## What needs to be done
Quote exactly the lines spanning from the top of the data below to the line that contains "Q: What does r2SCAN give for the (112̄0)", including both.

☆ ☆ ☆

Calculated properties

Q: What does r2SCAN give for the (001) surface of monoclinic Ca₂InRhO₆ in P2₁/c (terminated by O over O, InRh, O, O and O and, on the other side, terminated by O over Ca₂O)?
A: The mean surface energy is 1.26 J/m² and the mean tensile surface stress averaged over directions is 0.6 N/m.

Q: What does r2SCAN give for the (112̄0) surface of hexagonal Y₃Zr₃CuTe₂ in P6̄2m (terminated by Zr over 2 Y and CuTe₂ and, on the other side, terminated by Y over 2 Zr)?
A: The mean surface energy is 1.07 J/m² and the mean tensile surface stress averaged over directions is 0.3 N/m.

Q: What does r2SCAN give for the (110) surface of Zr3Au2Al in Fd-3m (ending in Zr2Au2Al over Au and, on the other side, ending in Au over 2 Zr)?
A: The mean surface energy is 1.73 J/m² and the mean tensile surface stress averaged over directions is 1.6 N/m.

Q: What does r²SCAN+rVV10 give for the (111̄) surface of monoclinic Cu₂CdGeTe₂Se₂ in C2 (terminated by CuSe over CuTe and, on the other side, terminated by Ge over CdTeSe)?
A: The mean surface energy is 0.57 J/m² and the mean tensile surface stress averaged over directions is 0.6 N/m.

- VCrIr3Mn3 in P-6m2, -2% uniaxial strain along [11-20]: SevenNet-l3i5 (machine-learned potential) total energy per atom referenced to zero strain 2.185 meV atom⁻¹, uniaxial normal stress (compression negative) -2.833 GPa
- InAl3P2Sb2 in Cmm2: r²SCAN+rVV10 calculated E$_{g}$ 0.8 eV
- orthorhombic Co$_{2}$HfZnZr in Imm2, #44, +2.25% uniaxial strain parallel to [010]: HSE06 volume 16 Å3/atom
- tetragonal AgAl$_{6}$Ba in P4/mmm, #123: PBEsol softest optical mode frequency at q = 0 (negative if unstable) 53.54 cm^-1, phonon resistivity ρ$_{ph}$ perpendicular to c at T = 300 K 14.38 micro-ohm cm, ρ$_{c}$ (phonon-limited, 300 K) 37.25 micro-ohm cm, electron-phonon mass enhancement parameter λ 0.314, mean free path of electrons at 300 K 12.23 nm
- HfTiWPd in P4mm: HSE06 calculated E$_{g}$ 0.0 eV
- Hf2TiS6 in P-3m1, +2% biaxial strain in the (0001) plane, other dimensions held: PBEsol+DMFT largest long-lived d-shell local moment in the paramagnetic state 0.000 μB, largest instantaneous d-electron local moment 1.410 μB
- FeGa in Pm-3m, on the lattice of FeAl: SCAN DOS near E$_{F}$ (about ±0.2 eV) 0.947 states/eV per atom, average v$_{F}$ 3.780 10⁵ m/s, spin polarization ratio near the Fermi energy -63.73 %, highest spin magnetic moment among all atomic sites 2.092 μB
- orthorhombic Al$_{2}$HfTa in Cmmm, #65: HSE06 DOS near E$_{F}$ (about ±0.2 eV) 0.418 states/eV per atom, average v$_{F}$ 6.567 10⁵ m/s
Simulation summary

r2SCAN+U+rVV10 gives FeSn2(BO3)2 (C2/m, no. 12) a Fe-site V_zz of 14.3 ×10²¹ V/m², an asymmetry parameter of the electric field gradient at Fe of 0.93, a Sn-site V_zz of -25.7 ×10²¹ V/m², an asymmetry parameter of the electric field gradient at Sn of 0.18, a B-site V_zz of 2.72 ×10²¹ V/m² and an asymmetry parameter of the electric field gradient at B of 0.01. DFT-r2SCAN predicts that ordered LaSn0.25Si0.75 (Cm, no. 8) has a Sn-site V_zz of -16.1 ×10²¹ V/m² and an asymmetry parameter of the electric field gradient at Sn of 0.61. DFT-r2SCAN gives Sr2NdBiO6 (P2_1/c, no. 14) a Sr-site V_zz of -5.52 ×10²¹ V/m², an asymmetry parameter of the electric field gradient at Sr of 0.27, a Sr NQCC (absolute value) of 40.7 MHz, a highest Sr NQR frequency of 6.75 MHz, a Bi-site V_zz of 4.26 ×10²¹ V/m² and an asymmetry parameter of the electric field gradient at Bi of 0.78. r2SCAN+rVV10 gives ordered Ba2.5Sr0.5Bi2 (C2/m, no. 12) a Sr-site V_zz of 6.56 ×10²¹ V/m², an asymmetry parameter of the electric field gradient at Sr of 0.58, a Sr NQCC (absolute value) of 48.4 MHz and a highest Sr NQR frequency of 7.84 MHz. DFT-r2SCAN gives AgNiCo4S8 (F-43m) a Co-site V_zz of -1.56 ×10²¹ V/m², an asymmetry parameter of the electric field gradient at Co of 0.01, a Co NQCC (absolute value) of 15.9 MHz and a highest Co NQR frequency of 3.40 MHz. DFT-r2SCAN gives V5CrGa2 (I4/mmm, no. 139) a Cr-site V_zz of 4.49 ×10²¹ V/m², an asymmetry parameter of the electric field gradient at Cr of 0.00, a Cr NQCC (absolute value) of 16.3 MHz, a highest Cr NQR frequency of 8.14 MHz, a Ga-site V_zz of -4.12 ×10²¹ V/m² and an asymmetry parameter of the electric field gradient at Ga of 0.00. DFT-r2SCAN gives Sr3WO6 (P2_1/c, no. 14) a W-site V_zz of 4.74 ×10²¹ V/m² and an asymmetry parameter of the electric field gradient at W of 0.75. DFT-r2SCAN predicts that Sr3Bi9Ta7SiO36 (P1, no. 1) has a Si-site V_zz of -4.67 ×10²¹ V/m² and an asymmetry parameter of the electric field gradient at Si of 0.21. DFT-r2SCAN predicts that CuGa2Se4 (I-42m, no. 121) has a Cu-site V_zz of 0.72 ×10²¹ V/m², an asymmetry parameter of the electric field gradient at Cu of 0.00, a Cu NQCC (absolute value) of 3.82 MHz, a highest Cu NQR frequency of 1.91 MHz, a Ga-site V_zz of -0.72 ×10²¹ V/m² and an asymmetry parameter of the electric field gradient at Ga of 0.00. DFT-r2SCAN gives MgPd8Au2 (C2/m, no. 12) a Mg-site V_zz of 0.11 ×10²¹ V/m², an asymmetry parameter of the electric field gradient at Mg of 0.10, a Mg NQCC (absolute value) of 0.537 MHz and a highest Mg NQR frequency of 0.161 MHz. DFT-r2SCAN predicts that Sc3RuIn3Si2 (P-62m, no. 189) has a Si-site V_zz of -2.02 ×10²¹ V/m² and an asymmetry parameter of the electric field gradient at Si of 0.00. DFT-r2SCAN predicts that YScAl2 (P4/mmm, no. 123) has an Al-site V_zz of 0.36 ×10²¹ V/m², an asymmetry parameter of the electric field gradient at Al of 0.69, an Al NQCC (absolute value) of 1.28 MHz and a highest Al NQR frequency of 0.356 MHz.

☆ ☆ ☆

## Result of the exercise
Calculated properties

Q: What does r2SCAN give for the (001) surface of monoclinic Ca₂InRhO₆ in P2₁/c (terminated by O over O, InRh, O, O and O and, on the other side, terminated by O over Ca₂O)?
A: The mean surface energy is 1.26 J/m² and the mean tensile surface stress averaged over directions is 0.6 N/m.

Q: What does r2SCAN give for the (112̄0) surface of hexagonal Y₃Zr₃CuTe₂ in P6̄2m (terminated by Zr over 2 Y and CuTe₂ and, on the other side, terminated by Y over 2 Zr)?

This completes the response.